* WHAT IS EXPECTED: Give again only those lines from the start of the entries through the line holding "Calculations on Ima2", leaving them as they are.

* RECORDS SUPPLIED:
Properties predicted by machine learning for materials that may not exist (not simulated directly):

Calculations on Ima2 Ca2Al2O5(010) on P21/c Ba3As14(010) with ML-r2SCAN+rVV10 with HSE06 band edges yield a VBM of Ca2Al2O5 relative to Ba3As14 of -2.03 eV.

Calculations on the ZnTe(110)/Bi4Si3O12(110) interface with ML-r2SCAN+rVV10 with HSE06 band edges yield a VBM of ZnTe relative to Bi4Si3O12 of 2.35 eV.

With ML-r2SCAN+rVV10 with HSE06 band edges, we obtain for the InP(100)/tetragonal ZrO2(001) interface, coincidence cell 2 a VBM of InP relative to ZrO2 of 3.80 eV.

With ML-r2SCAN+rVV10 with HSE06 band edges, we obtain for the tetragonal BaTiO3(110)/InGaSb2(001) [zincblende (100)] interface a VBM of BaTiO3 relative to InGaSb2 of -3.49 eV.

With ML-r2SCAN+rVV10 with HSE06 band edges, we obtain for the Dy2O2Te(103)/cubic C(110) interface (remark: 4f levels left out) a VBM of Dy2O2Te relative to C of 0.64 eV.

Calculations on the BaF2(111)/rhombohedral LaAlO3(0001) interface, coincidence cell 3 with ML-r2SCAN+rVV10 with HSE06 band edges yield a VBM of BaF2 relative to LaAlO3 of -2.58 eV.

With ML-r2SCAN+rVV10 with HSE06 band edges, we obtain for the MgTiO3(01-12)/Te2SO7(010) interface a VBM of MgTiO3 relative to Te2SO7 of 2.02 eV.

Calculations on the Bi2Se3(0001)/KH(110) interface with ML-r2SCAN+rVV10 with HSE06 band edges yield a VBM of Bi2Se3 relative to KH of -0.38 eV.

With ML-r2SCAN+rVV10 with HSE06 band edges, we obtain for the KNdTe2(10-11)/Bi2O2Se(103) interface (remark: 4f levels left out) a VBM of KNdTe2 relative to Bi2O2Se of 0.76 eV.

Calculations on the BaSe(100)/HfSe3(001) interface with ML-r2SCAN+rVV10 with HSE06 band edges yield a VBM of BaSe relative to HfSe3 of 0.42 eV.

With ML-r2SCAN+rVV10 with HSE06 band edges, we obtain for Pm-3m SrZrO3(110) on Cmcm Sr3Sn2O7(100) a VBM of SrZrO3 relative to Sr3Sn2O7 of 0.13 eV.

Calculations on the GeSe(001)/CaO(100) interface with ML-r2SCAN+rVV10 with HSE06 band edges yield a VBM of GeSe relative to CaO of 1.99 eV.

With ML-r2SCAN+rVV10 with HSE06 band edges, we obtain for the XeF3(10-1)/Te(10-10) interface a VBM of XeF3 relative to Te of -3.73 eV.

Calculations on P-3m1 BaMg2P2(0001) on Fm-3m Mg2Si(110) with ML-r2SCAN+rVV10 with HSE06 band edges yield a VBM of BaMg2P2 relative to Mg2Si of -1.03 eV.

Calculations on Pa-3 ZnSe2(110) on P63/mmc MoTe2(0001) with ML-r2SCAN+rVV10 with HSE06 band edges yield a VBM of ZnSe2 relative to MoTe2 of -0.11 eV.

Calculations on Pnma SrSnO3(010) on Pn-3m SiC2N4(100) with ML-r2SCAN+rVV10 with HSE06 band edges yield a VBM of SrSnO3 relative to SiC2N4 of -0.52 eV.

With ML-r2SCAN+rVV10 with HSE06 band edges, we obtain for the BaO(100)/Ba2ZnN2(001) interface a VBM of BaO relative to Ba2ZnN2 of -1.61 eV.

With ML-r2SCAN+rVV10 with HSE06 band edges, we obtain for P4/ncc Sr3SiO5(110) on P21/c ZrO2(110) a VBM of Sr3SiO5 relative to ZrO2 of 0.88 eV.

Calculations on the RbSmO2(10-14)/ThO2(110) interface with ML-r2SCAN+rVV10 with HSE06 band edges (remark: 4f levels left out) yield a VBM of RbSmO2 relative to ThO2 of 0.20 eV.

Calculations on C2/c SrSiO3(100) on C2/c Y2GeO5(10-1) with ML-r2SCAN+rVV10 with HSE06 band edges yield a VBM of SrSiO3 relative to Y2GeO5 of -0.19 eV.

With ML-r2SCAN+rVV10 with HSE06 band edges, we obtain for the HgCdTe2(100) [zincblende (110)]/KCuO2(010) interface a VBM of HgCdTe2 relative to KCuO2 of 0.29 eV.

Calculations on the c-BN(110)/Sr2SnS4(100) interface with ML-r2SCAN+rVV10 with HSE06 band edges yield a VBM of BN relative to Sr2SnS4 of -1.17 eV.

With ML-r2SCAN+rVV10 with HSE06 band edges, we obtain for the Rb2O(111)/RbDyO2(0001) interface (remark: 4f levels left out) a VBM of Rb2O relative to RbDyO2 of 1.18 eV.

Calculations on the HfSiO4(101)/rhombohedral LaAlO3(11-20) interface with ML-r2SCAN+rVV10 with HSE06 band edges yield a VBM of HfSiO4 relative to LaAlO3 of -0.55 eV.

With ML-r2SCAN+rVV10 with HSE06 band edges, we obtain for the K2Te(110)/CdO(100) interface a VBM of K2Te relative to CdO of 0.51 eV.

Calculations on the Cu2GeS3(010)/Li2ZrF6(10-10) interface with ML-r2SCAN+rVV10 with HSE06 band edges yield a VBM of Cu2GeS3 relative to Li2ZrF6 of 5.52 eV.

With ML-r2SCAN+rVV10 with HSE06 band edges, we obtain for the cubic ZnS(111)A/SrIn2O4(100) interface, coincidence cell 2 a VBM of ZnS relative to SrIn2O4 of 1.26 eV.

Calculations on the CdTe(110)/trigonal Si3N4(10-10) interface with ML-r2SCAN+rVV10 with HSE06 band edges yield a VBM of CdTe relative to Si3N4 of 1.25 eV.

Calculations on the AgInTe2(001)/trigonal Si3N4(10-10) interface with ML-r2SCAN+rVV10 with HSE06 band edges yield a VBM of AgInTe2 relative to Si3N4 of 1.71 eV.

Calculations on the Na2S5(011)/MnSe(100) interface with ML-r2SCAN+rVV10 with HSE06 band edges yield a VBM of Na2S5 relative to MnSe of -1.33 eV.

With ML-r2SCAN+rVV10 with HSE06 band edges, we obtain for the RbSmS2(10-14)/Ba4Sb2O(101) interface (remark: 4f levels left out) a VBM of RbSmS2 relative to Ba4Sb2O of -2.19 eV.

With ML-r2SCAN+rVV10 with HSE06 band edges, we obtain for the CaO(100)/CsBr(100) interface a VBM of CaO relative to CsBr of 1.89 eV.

* EXERCISE OUTPUT:
Properties predicted by machine learning for materials that may not exist (not simulated directly):

Calculations on Ima2 Ca2Al2O5(010) on P21/c Ba3As14(010) with ML-r2SCAN+rVV10 with HSE06 band edges yield a VBM of Ca2Al2O5 relative to Ba3As14 of -2.03 eV.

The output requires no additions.